Of all the lines in the entries, how many carry the word "modes"? The reply is that number and no more.

[Opening SOURCE MATERIAL section]

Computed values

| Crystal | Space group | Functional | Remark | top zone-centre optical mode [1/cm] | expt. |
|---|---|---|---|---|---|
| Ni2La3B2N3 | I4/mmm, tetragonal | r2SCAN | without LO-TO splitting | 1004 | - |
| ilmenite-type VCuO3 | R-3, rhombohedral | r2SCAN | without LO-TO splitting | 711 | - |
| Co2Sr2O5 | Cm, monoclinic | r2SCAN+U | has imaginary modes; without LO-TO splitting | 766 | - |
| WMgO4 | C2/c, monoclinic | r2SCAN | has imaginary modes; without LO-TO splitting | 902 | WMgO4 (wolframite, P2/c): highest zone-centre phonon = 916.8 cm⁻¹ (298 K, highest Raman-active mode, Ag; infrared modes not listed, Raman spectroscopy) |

[Closing SOURCE MATERIAL section]

### EXERCISE ANSWER:
2